* TASK OBJECTIVE: Whatever the data contains, copy all of it exactly.

-*-

Calculated properties

Q: What does r2SCAN+rVV10 give for Y5BiTe4 (Immm)?
A: The interband ε2 (0.5 eV) is 13, the interband ε2 (0.75 eV) is 3.9, the interband ε2 (1 eV) is 2.4, the interband ε2 (1.25 eV) is 1.9, the interband ε2 (1.5 eV) is 1.9 and the interband ε2 (2 eV) is 3.1.

Task: estimate the r²SCAN result for Sc2Zr2CBi2 (I4/mmm).
Answer: interband ε2 (3 eV) 11 and interband ε2 (5 eV) 10

Task: estimate the r²SCAN result for Au5Sr (F-43m).
Answer: interband ε2 (3 eV) 9.4 and interband ε2 (5 eV) 4.4

Task: estimate the r²SCAN result for Sc8Ge3Se4S (R-3m).
Answer: interband ε2 (0.5 eV) 5.3, interband ε2 (0.75 eV) 5.1, interband ε2 (1 eV) 7.7, interband ε2 (1.25 eV) 9.8, interband ε2 (1.5 eV) 11 and interband ε2 (2 eV) 13

Q: What does r²SCAN give for Sc8CTe3Se3 (R-3m)?
A: The interband ε2 (0.5 eV) is 21, the interband ε2 (0.75 eV) is 28, the interband ε2 (1 eV) is 25, the interband ε2 (1.25 eV) is 16, the interband ε2 (1.5 eV) is 13 and the interband ε2 (2 eV) is 7.1.

Q: What does r2SCAN+rVV10 give for CoY (R-3m)?
A: The interband ε2 (0.5 eV) is 34, the interband ε2 (0.75 eV) is 33, the interband ε2 (1 eV) is 34, the interband ε2 (1.25 eV) is 23, the interband ε2 (1.5 eV) is 20 and the interband ε2 (2 eV) is 16.

Q: What does r2SCAN+rVV10 give for AuSr3N (Pm-3m)?
A: The interband ε2 (0.5 eV) is 66, the interband ε2 (0.75 eV) is 19, the interband ε2 (1 eV) is 8.3, the interband ε2 (1.25 eV) is 5.6, the interband ε2 (1.5 eV) is 3.3 and the interband ε2 (2 eV) is 3.6.

Task: estimate the r²SCAN result for Zn5Pt (C2/m).
Answer: interband ε2 (0.5 eV) 46, interband ε2 (0.75 eV) 41, interband ε2 (1 eV) 32, interband ε2 (1.25 eV) 27, interband ε2 (1.5 eV) 27 and interband ε2 (2 eV) 22

Task: estimate the r²SCAN result for Mn2Hf (R-3m).
Answer: interband ε2 (0.5 eV) 50, interband ε2 (0.75 eV) 40, interband ε2 (1 eV) 34, interband ε2 (1.25 eV) 31, interband ε2 (1.5 eV) 28 and interband ε2 (2 eV) 24

Task: estimate the r²SCAN result for AuSr2Ge2Si (Fmmm).
Answer: interband ε2 (3 eV) 12 and interband ε2 (5 eV) 7.2

Task: estimate the r²SCAN result for ordered SrIn2Ga1.5Al0.5 (P-4m2).
Answer: interband ε2 (3 eV) 18 and interband ε2 (5 eV) 3.9

Q: What does r²SCAN give for Fe3Co (I4/mmm)?
A: The interband ε2 (3 eV) is 16 and the interband ε2 (5 eV) is 5.8.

## MgFeSn2O6 in P1
DFT-HSE06 results
maximum absolute local magnetic moment on Fe (atomic-sphere integration): 3.43 μ_B

## K3LiV2F9 in C2/m
DFT-HSE06 results
maximum absolute local magnetic moment on V (atomic-sphere integration): 1.87 μ_B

Calculated properties

With DFT-PBEsol, we obtain for IrNi3Cu2 (P-3m1) a ΔE_f of 0.05 eV atom⁻¹. With OFR2, we obtain for Be2Hg8Se6TeS3 (C2) (remark: doubtful: it includes the strain energy of another functional's geometry) an energy relative to the composition-weighted average of BeHg4Se3Te2 and BeHg4Se3S2 in their Imm2 forms of 5.437 meV atom⁻¹. With MS1, we obtain for FrCsMn2Br6 (P-6m2) (remark: not the ground state; doubtful: it includes the strain energy of another functional's geometry) an energy relative to the composition-weighted average of FrMnBr3 and CsMnBr3 in their P63/mmc forms of 0.841 meV atom⁻¹. With DFT-r2SCAN, we obtain for the (1 1 0) facet of TiPdSi (Pnma) (9.7 Å film) a mean distance to the closest neighbouring atom of 2.447 Å, a slab thickness d between the centres of the outermost atoms of 8.905 Å and a minimum interatomic distance of 2.331 Å. With SevenNet-0 (machine-learned potential), we obtain for Co2Al5 (P63/mmc) a ΔE_f of -0.48 eV atom⁻¹. Experiment gives it a formation enthalpy of -70 kcal/mol (hexagonal). Calculations on Hf3NbAl2 (P-3m1) with SCAN+rVV10 yield a computed band-gap energy of 0.00 eV. Calculations on the (11-20) facet of MgSc2N (P63/mmc) (4.8 Å film) with DFT-r2SCAN yield a density of states within about 0.2 eV of the Fermi energy of 1.109 states/eV per atom. With DFT-HSE06, we obtain for the (10-10) facet of IrNi5 (P-62m) (3.8 Å film) (remark: doubtful: it includes the strain energy of another functional's geometry) a surface energy σ of 1.60 J m⁻².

-*-

* ANSWER BOX:
Calculated properties

Q: What does r2SCAN+rVV10 give for Y5BiTe4 (Immm)?
A: The interband ε2 (0.5 eV) is 13, the interband ε2 (0.75 eV) is 3.9, the interband ε2 (1 eV) is 2.4, the interband ε2 (1.25 eV) is 1.9, the interband ε2 (1.5 eV) is 1.9 and the interband ε2 (2 eV) is 3.1.

Task: estimate the r²SCAN result for Sc2Zr2CBi2 (I4/mmm).
Answer: interband ε2 (3 eV) 11 and interband ε2 (5 eV) 10

Task: estimate the r²SCAN result for Au5Sr (F-43m).
Answer: interband ε2 (3 eV) 9.4 and interband ε2 (5 eV) 4.4

Task: estimate the r²SCAN result for Sc8Ge3Se4S (R-3m).
Answer: interband ε2 (0.5 eV) 5.3, interband ε2 (0.75 eV) 5.1, interband ε2 (1 eV) 7.7, interband ε2 (1.25 eV) 9.8, interband ε2 (1.5 eV) 11 and interband ε2 (2 eV) 13

Q: What does r²SCAN give for Sc8CTe3Se3 (R-3m)?
A: The interband ε2 (0.5 eV) is 21, the interband ε2 (0.75 eV) is 28, the interband ε2 (1 eV) is 25, the interband ε2 (1.25 eV) is 16, the interband ε2 (1.5 eV) is 13 and the interband ε2 (2 eV) is 7.1.

Q: What does r2SCAN+rVV10 give for CoY (R-3m)?
A: The interband ε2 (0.5 eV) is 34, the interband ε2 (0.75 eV) is 33, the interband ε2 (1 eV) is 34, the interband ε2 (1.25 eV) is 23, the interband ε2 (1.5 eV) is 20 and the interband ε2 (2 eV) is 16.

Q: What does r2SCAN+rVV10 give for AuSr3N (Pm-3m)?
A: The interband ε2 (0.5 eV) is 66, the interband ε2 (0.75 eV) is 19, the interband ε2 (1 eV) is 8.3, the interband ε2 (1.25 eV) is 5.6, the interband ε2 (1.5 eV) is 3.3 and the interband ε2 (2 eV) is 3.6.

Task: estimate the r²SCAN result for Zn5Pt (C2/m).
Answer: interband ε2 (0.5 eV) 46, interband ε2 (0.75 eV) 41, interband ε2 (1 eV) 32, interband ε2 (1.25 eV) 27, interband ε2 (1.5 eV) 27 and interband ε2 (2 eV) 22

Task: estimate the r²SCAN result for Mn2Hf (R-3m).
Answer: interband ε2 (0.5 eV) 50, interband ε2 (0.75 eV) 40, interband ε2 (1 eV) 34, interband ε2 (1.25 eV) 31, interband ε2 (1.5 eV) 28 and interband ε2 (2 eV) 24

Task: estimate the r²SCAN result for AuSr2Ge2Si (Fmmm).
Answer: interband ε2 (3 eV) 12 and interband ε2 (5 eV) 7.2

Task: estimate the r²SCAN result for ordered SrIn2Ga1.5Al0.5 (P-4m2).
Answer: interband ε2 (3 eV) 18 and interband ε2 (5 eV) 3.9

Q: What does r²SCAN give for Fe3Co (I4/mmm)?
A: The interband ε2 (3 eV) is 16 and the interband ε2 (5 eV) is 5.8.

## MgFeSn2O6 in P1
DFT-HSE06 results
maximum absolute local magnetic moment on Fe (atomic-sphere integration): 3.43 μ_B

## K3LiV2F9 in C2/m
DFT-HSE06 results
maximum absolute local magnetic moment on V (atomic-sphere integration): 1.87 μ_B

Calculated properties

With DFT-PBEsol, we obtain for IrNi3Cu2 (P-3m1) a ΔE_f of 0.05 eV atom⁻¹. With OFR2, we obtain for Be2Hg8Se6TeS3 (C2) (remark: doubtful: it includes the strain energy of another functional's geometry) an energy relative to the composition-weighted average of BeHg4Se3Te2 and BeHg4Se3S2 in their Imm2 forms of 5.437 meV atom⁻¹. With MS1, we obtain for FrCsMn2Br6 (P-6m2) (remark: not the ground state; doubtful: it includes the strain energy of another functional's geometry) an energy relative to the composition-weighted average of FrMnBr3 and CsMnBr3 in their P63/mmc forms of 0.841 meV atom⁻¹. With DFT-r2SCAN, we obtain for the (1 1 0) facet of TiPdSi (Pnma) (9.7 Å film) a mean distance to the closest neighbouring atom of 2.447 Å, a slab thickness d between the centres of the outermost atoms of 8.905 Å and a minimum interatomic distance of 2.331 Å. With SevenNet-0 (machine-learned potential), we obtain for Co2Al5 (P63/mmc) a ΔE_f of -0.48 eV atom⁻¹. Experiment gives it a formation enthalpy of -70 kcal/mol (hexagonal). Calculations on Hf3NbAl2 (P-3m1) with SCAN+rVV10 yield a computed band-gap energy of 0.00 eV. Calculations on the (11-20) facet of MgSc2N (P63/mmc) (4.8 Å film) with DFT-r2SCAN yield a density of states within about 0.2 eV of the Fermi energy of 1.109 states/eV per atom. With DFT-HSE06, we obtain for the (10-10) facet of IrNi5 (P-62m) (3.8 Å film) (remark: doubtful: it includes the strain energy of another functional's geometry) a surface energy σ of 1.60 J m⁻².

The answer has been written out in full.